### [Exercise instructions]
Only the lines below from the one containing "separation 4.36 J m⁻²" to the one containing "Approximate r²SCAN (VASP, relaxed, spin" should be repeated, both included and unchanged.

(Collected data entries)
Calculated results with some random noise added

compound, symmetry, case, functional, remark, result
monoclinic HfO2, P21/c, In on Hf's site next to Mg on Hf's site, approximate HSE06, -, association energy for In_Hf(-1) + Mg_Hf(-2) → In_Hf–Mg_Hf(-3) -0.04 eV
α-Al2O3, -, nearest-neighbour configuration of C on the O sublattice and Zn substituting for Al, approximate HSE06, -, binding energy (positive if they attract) (between neutral defects) 2.59 eV
beta-Ga2O3, C2/m, Sn in place of one Ga atom beside a Ge atom occupying a Ga site, approximate HSE06, -, binding energy (positive if they attract) (between neutral defects) -0.33 eV
4H-SiC, -, C_i-N_i pair, approximate HSE06, N_i can rearrange into a lower defect, binding energy (positive if they attract) (C_i(+1) + N_i(0) → C_i–N_i(+1)) 4.9 eV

Machine-learning estimates, not calculations

{"compound": "3C-silicon carbide", "space_group": "F-43m, No. 216", "system": "complex formed by a Mg-on-C substitution and a Zr-on-Si substitution (Mg_C–Zr_Si)", "method": "ML-predicted HSE", "association energy for (Mg_C-Zr_Si)′ formed from Mg_C′ + Zr_Si× (positive = bound) [eV]": 0.69}
{"compound": "beta-silicon nitride", "system": "complex formed by a B-on-Si substitution and a C-on-Si substitution (B_Si–C_Si)", "method": "ML-HSE", "association energy for (B_Si-C_Si)• formed from B_Si× + C_Si• (positive = bound) [eV]": 0.91}
{"compound": "wurtzite GaN", "space_group": "P63mc", "system": "Mo on Ga's site next to interstitial Co", "method": "estimated HSE", "association energy for (Mo_Ga-Co_i)•• formed from Mo_Ga• + Co_i• (positive = bound) [eV]": -0.16}
{"compound": "zincblende cadmium telluride", "space_group": "F-43m, No. 216", "system": "complex formed by an Ag-on-Cd substitution and an As-on-Te substitution (Ag_Cd–As_Te)", "method": "ML-HSE", "association energy for (Ag_Cd-As_Te)′′ formed from Ag_Cd′ + As_Te′ (positive = bound) [eV]": -0.35}
{"compound": "β-Ga2O3", "space_group": "C2/m", "system": "As on O's site next to Li on Ga's site", "method": "surrogate HSE", "association energy for (As_O-Li_Ga)••• formed from As_O••• + Li_Ga× (positive = bound) [eV]": 5.55}
{"compound": "monoclinic HfO2", "space_group": "P21/c", "system": "vacancy of O next to interstitial Cu", "method": "estimated HSE", "association energy for (Va_O-Cu_i)•••• formed from Va_O•• + Cu_i•• (positive = bound) [eV]": -0.62}
{"compound": "alpha-quartz silica", "system": "complex formed by a B-on-Si substitution and an interstitial Fe atom (B_Si–Fe_i)", "method": "estimated HSE", "association energy for n-type limit, E_F = E_c (positive = bound) [eV]": 0.22}
{"compound": "ordered Hf0.5Zr0.5O2", "space_group": "Pc, No. 7", "system": "complex formed by a Ba-on-Hf substitution and a W-on-Hf substitution (Ba_Hf–W_Hf), ordered mixed crystal", "method": "surrogate HSE", "association energy for (Ba_Hf-W_Hf)′′ formed from Ba_Hf′′ + W_Hf× (positive = bound) [eV]": 0.16}
{"compound": "monoclinic zirconium dioxide", "space_group": "P2_1/c, No. 14", "system": "complex formed by a Sc-on-Zr substitution and an interstitial C atom (Sc_Zr–C_i)", "method": "ML-estimated HSE", "association energy for neutral defects (positive = bound) [eV]": 3.12}
{"compound": "gallium antimonide-I", "system": "complex formed by a Na-on-Ga substitution and a Si-on-Sb substitution (Na_Ga–Si_Sb)", "method": "ML-estimated HSE", "association energy for (Na_Ga-Si_Sb)× formed from Na_Ga× + Si_Sb′ + h⁺ (positive = bound) [eV]": 0.4}
{"compound": "wurtzite aluminum nitride", "system": "complex formed by an As-on-N substitution and a Mn-on-Al substitution (As_N–Mn_Al)", "method": "estimated HSE", "association energy for (As_N-Mn_Al)× formed from As_N× + Mn_Al× (positive = bound) [eV]": 1.03}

Machine-learning estimates, not calculations

- PuBr3-type DyCl3(001)/cubic SrZrO3(100) interface: surrogate r²SCAN+rVV10 work of separation 0.45 J/m^2
- orthorhombic Cu3Sn(100)/orthorhombic Hf3AlN(021) interface: surrogate r²SCAN+rVV10 work of separation 3.22 J/m^2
Surrogate-model predictions

wurtzite ZnO [P6_3mc, no. 186], zinc interstitial complexed with a hafnium substitutional on zinc | surrogate HSE | association energy (Hf(Zn) (q = +2) + Zn(i) (q = +2) ⇌ (Hf(Zn)–Zn(i)) (q = +4), energy released on pairing) -1.75 eV
2H-WS2 [P6_3/mmc, no. 194], tungsten-on-sulfur antisite defect complexed with a gallium substitutional on sulfur | surrogate HSE | association energy (Ga(S) (q = +1) + W(S) (q = 0) ⇌ (Ga(S)–W(S)) (q = +1), energy released on pairing) 0.5 eV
Estimated by a model fitted to DFT

* Fm-3m Co(110)/I4$_{1}$/a CaWO$_{4}$(112) junction: estimated r2SCAN+rVV10 (remark: this method failed a lab check: work of separation) ideal work of separation 0.99 J m⁻²
* P6$_{3}$/mcm Ti$_{5}$Si$_{3}$(10-10)/Pm-3m LaPd$_{3}$(111) junction: estimated r2SCAN+rVV10 ideal work of separation 3.13 J m⁻²
* R-3m PdCoO$_{2}$(01-12)/C2/c CaAl$_{4}$O$_{7}$(100) junction: estimated r2SCAN+rVV10 (remark: this method failed a lab check: work of separation) ideal work of separation 0.8 J m⁻²
* P-4m2 HgCdTe$_{2}$(100) [zincblende (110)]/P-42$_{1}$m BaS$_{3}$(001) junction: estimated r2SCAN+rVV10 ideal work of separation 0.37 J m⁻²
* I4/mcm Ta$_{2}$Ni(211)/I4$_{1}$/amd Mo$_{2}$N(101) junction: estimated r2SCAN+rVV10 ideal work of separation 5.81 J m⁻²
* Fm-3m Ir(100)/P2$_{1}$/c MoO$_{2}$(100) junction: estimated r2SCAN+rVV10 ideal work of separation 2.24 J m⁻²
* P-62m Pd$_{2}$Si(0001)/Fm-3m CaF$_{2}$(111) junction: estimated r2SCAN+rVV10 (remark: this method failed a lab check: work of separation) ideal work of separation 0.52 J m⁻²
* P6$_{3}$/mmc Ru(10-10)/Pmna PdP$_{2}$O$_{6}$(010) junction: estimated r2SCAN+rVV10 (remark: this method failed a lab check: work of separation) ideal work of separation 1.25 J m⁻²
* orthorhombic CrB(021)/rhombohedral LiCoO2(0001): estimated r2SCAN+rVV10 (remark: this method failed a lab check: work of separation) ideal work of separation 1.08 J m⁻²
* Cmcm HfTe5(010) on Fm-3m Al(100): estimated r2SCAN+rVV10 ideal work of separation 0.45 J m⁻²
* P6$_{3}$/mmc TaS$_{2}$(0001)/I4/mmm VNi$_{3}$(001) junction: estimated r2SCAN+rVV10 ideal work of separation 2.48 J m⁻²
* Pm-3m TaIr3(100) on Pm-3m MgPd(100): estimated r2SCAN+rVV10 ideal work of separation 4.36 J m⁻²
Rough figures, taken from calculations and perturbed at random.

With exchange and correlation described by approximate r²SCAN (VASP, unrelaxed, k points: 2), the ΔSBH for electrons for boron replacing silicon at site 2 (surrounded by 1 Ti and 4 Si) in atomic plane 2 of sample 26 of an amorphous Ti0.50Si0.50 contact on silicon is about 0.3 eV.
The entry for Sb for Si in plane 1 (site 1, with 3 Ti, 2 Ge and 1 Si as neighbours) at a contact of amorphous Ti0.62(Si,Ge)0.38 on Si0.5Ge0.5, sample 3 records the approximate HSE06 + spin-orbit coupling ΔSBH for electrons as -0.14 eV.
The approximate r²SCAN (Ansatz, on VASP's structure, k points: 4, spin orbit: False) number for the ΔSBH for electrons of B for Si in plane 3 (site 2, with 4 Si as neighbours) at a contact of amorphous Hf0.50Si0.50 on Si, sample 1 is about 0.61 eV.
Approximate r²SCAN (VASP, relaxed, spin orbit: False) ΔSBH for electrons for In in a void of the film (site 2, with 2 Ti and 6 Si as neighbours) at a contact of amorphous Ti0.50Si0.50 on Si, sample 21: 0.01 eV.
[approximate HSE06 + spin-orbit coupling] The ΔSBH for electrons for sample 7 of Si0.5Ge0.5 contacted by amorphous Ti0.50(Si,Ge)0.50 with the Si atom at site 1 of plane 3 (adjacent to 3 Ge and 1 Si) replaced by Sb is about -1.0 eV.

About these data: all values are estimated by a machine-learned model of the named method and are neither calculated nor measured. Some random noise has been added.

According to ML-r2SCAN, the interfacial work of separation (both surfaces relaxed, impurity retained by the one that binds it more strongly) for the Ag(111)-on-HfSi(111) (FeB structure) interface carrying 4.1e14 atoms/cm² of C (remark: not checked against measurements) equals about 1.61 J/m².
[ML-r2SCAN] The interfacial work of separation (both surfaces relaxed, impurity retained by the one that binds it more strongly) for Cd(0001) deposited over Ti at a coverage of 1/3 ML on lithium niobate-type LiNbO3(11-20) (remark: not checked against measurements) is 0.62 J/m2.
The ML-HSE06 number for the binding energy (energy released when two neutral defects form a neutral pair) of a single Ni atom replacing Al adjacent to a single H atom replacing As in AlAs is 1.0 eV.
For reference, the ML-HSE06 pair binding energy (neutral charge states, negative if unbound) for a defect pair in zinc-blende GaP with Si on the Ga sublattice next to a single Ga vacancy is about 2.05 eV.
The ML-HSE06 neutral-pair binding energy (positive when the pair is more stable than its separate neutral parts) for Au substituting for B paired with one Fe atom in an interstitial position at nearest-neighbour distance in BAs is 2.1 eV.
The ML-HSE06 result for the defect-defect binding energy of the nearest-neighbour pair of one Bi atom in place of a host Si atom and the N_Si substitutional defect in SiGe (remark: all defects neutral) is 0.9 eV.
The ML-r2SCAN+rVV10 data give the work of separation for a film of TiN(001) on TiB(210) (FeB structure) with an amount of Al equivalent to 0.56 ML at the interface (remark: this method has passed no lab check, and failed one on pairs that react) as 1.5 J/m².
Checked the ML-HSE06 defect-pair binding energy for an added Ru atom on top of the layer in the first coordination shell of Zn on the W sublattice in monolayer WS2 (remark: all defects neutral) and got 4.4 eV.
For a system consisting of one S atom in an interstitial position immediately neighbouring a single Br atom replacing As in zinc-blende BAs, the ML-HSE06 neutral-state binding energy is about 2.4 eV.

### [Written answer]
* Pm-3m TaIr3(100) on Pm-3m MgPd(100): estimated r2SCAN+rVV10 ideal work of separation 4.36 J m⁻²
Rough figures, taken from calculations and perturbed at random.

With exchange and correlation described by approximate r²SCAN (VASP, unrelaxed, k points: 2), the ΔSBH for electrons for boron replacing silicon at site 2 (surrounded by 1 Ti and 4 Si) in atomic plane 2 of sample 26 of an amorphous Ti0.50Si0.50 contact on silicon is about 0.3 eV.
The entry for Sb for Si in plane 1 (site 1, with 3 Ti, 2 Ge and 1 Si as neighbours) at a contact of amorphous Ti0.62(Si,Ge)0.38 on Si0.5Ge0.5, sample 3 records the approximate HSE06 + spin-orbit coupling ΔSBH for electrons as -0.14 eV.
The approximate r²SCAN (Ansatz, on VASP's structure, k points: 4, spin orbit: False) number for the ΔSBH for electrons of B for Si in plane 3 (site 2, with 4 Si as neighbours) at a contact of amorphous Hf0.50Si0.50 on Si, sample 1 is about 0.61 eV.
Approximate r²SCAN (VASP, relaxed, spin orbit: False) ΔSBH for electrons for In in a void of the film (site 2, with 2 Ti and 6 Si as neighbours) at a contact of amorphous Ti0.50Si0.50 on Si, sample 21: 0.01 eV.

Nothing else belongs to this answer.